*Task description*:
List each line of the data that holds the string "Result", please.

Supplied records Start Marker

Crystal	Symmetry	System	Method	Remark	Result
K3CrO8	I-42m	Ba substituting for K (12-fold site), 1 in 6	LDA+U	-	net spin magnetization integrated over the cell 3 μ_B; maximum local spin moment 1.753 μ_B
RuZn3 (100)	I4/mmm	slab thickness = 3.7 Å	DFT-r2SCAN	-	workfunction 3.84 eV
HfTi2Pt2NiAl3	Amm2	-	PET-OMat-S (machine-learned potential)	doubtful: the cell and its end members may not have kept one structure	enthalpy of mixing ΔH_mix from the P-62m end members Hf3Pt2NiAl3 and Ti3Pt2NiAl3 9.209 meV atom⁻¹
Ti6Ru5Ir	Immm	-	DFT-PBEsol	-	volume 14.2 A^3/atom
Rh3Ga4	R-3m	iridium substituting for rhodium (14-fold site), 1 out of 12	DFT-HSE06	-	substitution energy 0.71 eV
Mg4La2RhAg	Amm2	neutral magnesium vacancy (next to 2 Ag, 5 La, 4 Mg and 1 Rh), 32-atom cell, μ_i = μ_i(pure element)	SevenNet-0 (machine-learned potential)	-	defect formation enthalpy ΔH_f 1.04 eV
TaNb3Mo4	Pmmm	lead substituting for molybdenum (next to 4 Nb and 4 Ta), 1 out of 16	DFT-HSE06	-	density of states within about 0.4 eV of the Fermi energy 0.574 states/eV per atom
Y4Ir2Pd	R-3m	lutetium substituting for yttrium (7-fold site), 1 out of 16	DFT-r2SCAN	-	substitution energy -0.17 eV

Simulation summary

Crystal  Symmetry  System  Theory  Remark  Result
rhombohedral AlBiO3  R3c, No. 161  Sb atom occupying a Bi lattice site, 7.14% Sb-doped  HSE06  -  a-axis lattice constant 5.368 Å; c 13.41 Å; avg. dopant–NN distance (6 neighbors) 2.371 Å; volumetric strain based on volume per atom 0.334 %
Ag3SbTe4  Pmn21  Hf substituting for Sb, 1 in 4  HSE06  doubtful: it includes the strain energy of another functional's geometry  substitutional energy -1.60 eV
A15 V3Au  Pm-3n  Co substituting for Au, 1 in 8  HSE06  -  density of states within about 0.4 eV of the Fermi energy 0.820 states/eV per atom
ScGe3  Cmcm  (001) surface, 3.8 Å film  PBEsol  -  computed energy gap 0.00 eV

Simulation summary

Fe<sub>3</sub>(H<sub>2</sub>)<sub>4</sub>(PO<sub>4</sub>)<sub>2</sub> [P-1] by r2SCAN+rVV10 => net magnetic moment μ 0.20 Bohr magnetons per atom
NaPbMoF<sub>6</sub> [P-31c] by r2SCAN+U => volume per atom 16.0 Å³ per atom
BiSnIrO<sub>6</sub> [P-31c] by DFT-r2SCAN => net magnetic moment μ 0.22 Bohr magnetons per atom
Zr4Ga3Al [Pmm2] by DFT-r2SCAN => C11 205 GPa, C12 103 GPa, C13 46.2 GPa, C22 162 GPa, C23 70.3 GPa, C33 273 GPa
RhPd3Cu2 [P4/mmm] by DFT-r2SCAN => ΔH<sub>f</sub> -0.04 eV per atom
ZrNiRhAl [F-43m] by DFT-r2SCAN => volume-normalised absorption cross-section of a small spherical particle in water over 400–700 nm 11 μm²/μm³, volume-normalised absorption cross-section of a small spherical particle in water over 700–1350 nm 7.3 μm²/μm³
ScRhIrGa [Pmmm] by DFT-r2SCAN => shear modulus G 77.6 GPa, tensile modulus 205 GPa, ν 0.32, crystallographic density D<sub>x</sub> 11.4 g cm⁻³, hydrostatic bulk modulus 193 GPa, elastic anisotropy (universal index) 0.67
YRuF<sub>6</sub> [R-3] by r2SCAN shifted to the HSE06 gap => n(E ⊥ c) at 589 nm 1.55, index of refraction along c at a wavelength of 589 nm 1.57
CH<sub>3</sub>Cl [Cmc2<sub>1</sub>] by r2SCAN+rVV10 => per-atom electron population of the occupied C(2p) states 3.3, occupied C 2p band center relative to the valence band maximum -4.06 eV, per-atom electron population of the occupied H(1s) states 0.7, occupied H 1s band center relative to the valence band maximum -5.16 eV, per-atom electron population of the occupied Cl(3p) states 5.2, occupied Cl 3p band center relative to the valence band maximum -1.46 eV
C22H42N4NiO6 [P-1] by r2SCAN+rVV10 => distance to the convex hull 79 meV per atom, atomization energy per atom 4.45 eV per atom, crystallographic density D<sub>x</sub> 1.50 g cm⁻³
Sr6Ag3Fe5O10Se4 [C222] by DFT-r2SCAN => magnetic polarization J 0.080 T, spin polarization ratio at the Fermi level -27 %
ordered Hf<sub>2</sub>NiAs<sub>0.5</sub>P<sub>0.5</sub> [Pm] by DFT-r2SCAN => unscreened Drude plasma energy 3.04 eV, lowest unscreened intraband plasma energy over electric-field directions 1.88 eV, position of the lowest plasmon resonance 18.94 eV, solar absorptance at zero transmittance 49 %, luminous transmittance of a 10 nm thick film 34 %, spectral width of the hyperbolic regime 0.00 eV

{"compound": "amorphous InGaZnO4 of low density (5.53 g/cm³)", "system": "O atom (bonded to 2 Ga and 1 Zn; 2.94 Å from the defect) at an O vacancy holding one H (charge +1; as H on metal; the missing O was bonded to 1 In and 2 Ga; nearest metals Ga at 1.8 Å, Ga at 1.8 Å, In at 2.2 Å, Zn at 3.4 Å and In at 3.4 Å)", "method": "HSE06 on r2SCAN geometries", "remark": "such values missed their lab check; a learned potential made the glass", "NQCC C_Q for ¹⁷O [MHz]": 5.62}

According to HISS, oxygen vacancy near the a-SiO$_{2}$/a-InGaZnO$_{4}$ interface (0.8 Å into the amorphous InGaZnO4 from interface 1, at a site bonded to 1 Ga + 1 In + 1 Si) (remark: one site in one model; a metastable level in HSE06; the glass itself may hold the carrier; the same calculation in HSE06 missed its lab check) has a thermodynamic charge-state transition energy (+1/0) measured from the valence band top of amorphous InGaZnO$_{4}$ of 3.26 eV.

Supplied records End Marker
Supplied records Start Marker

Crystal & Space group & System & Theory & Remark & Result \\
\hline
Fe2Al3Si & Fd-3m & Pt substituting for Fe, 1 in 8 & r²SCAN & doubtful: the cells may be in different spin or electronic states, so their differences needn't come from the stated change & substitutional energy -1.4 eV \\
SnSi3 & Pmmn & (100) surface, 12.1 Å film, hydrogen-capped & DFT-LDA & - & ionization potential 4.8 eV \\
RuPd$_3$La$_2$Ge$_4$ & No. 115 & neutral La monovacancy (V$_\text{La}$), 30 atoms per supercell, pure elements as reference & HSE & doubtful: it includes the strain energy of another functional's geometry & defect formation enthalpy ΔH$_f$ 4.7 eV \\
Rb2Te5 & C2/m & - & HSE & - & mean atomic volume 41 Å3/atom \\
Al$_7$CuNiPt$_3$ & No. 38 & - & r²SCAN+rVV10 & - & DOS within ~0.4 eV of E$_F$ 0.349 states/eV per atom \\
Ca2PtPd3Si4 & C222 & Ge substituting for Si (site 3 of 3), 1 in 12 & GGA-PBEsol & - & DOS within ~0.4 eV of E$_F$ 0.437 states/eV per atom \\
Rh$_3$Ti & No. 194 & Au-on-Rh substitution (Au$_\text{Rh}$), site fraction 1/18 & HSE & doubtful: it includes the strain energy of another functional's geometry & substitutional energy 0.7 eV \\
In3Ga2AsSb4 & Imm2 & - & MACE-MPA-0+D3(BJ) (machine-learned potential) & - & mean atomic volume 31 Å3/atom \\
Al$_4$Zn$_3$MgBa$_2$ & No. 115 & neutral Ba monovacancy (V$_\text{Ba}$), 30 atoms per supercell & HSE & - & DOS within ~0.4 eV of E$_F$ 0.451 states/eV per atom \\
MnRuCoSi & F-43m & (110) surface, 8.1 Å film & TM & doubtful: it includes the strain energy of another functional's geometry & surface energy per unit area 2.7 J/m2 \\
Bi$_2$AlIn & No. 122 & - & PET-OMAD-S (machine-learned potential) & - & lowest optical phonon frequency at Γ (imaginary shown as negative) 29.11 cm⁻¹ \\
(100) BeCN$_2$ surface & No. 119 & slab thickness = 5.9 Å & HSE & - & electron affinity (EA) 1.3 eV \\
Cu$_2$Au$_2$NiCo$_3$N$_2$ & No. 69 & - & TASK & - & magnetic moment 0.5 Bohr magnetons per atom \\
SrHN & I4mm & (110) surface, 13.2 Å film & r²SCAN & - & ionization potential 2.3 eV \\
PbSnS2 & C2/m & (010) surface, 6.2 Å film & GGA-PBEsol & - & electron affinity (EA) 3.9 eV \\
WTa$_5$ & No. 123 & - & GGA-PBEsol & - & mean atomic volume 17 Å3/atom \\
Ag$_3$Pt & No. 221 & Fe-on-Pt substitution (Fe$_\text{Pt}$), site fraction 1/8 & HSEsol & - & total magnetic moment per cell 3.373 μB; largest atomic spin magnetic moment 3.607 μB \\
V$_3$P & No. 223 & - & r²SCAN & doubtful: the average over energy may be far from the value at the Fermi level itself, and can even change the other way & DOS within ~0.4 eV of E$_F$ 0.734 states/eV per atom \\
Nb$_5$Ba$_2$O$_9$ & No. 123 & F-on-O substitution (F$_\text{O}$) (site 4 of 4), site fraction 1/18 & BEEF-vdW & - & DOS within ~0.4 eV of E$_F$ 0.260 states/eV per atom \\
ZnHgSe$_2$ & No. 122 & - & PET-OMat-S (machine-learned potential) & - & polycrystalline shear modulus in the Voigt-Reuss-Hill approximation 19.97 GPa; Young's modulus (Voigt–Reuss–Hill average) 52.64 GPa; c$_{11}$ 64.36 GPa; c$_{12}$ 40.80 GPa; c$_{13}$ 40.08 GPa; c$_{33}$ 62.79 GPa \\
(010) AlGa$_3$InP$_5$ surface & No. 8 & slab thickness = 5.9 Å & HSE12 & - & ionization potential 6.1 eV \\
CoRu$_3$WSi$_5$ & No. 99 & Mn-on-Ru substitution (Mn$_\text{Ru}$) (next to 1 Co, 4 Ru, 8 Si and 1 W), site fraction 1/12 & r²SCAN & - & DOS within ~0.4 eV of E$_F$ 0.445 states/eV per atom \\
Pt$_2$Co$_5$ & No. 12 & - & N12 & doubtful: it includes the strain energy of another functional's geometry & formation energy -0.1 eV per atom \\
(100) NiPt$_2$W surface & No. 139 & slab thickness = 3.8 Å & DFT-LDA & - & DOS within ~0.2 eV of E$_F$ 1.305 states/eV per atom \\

Supplied records End Marker

*Answer section*:
Crystal	Symmetry	System	Method	Remark	Result
Crystal  Symmetry  System  Theory  Remark  Result
Crystal & Space group & System & Theory & Remark & Result \\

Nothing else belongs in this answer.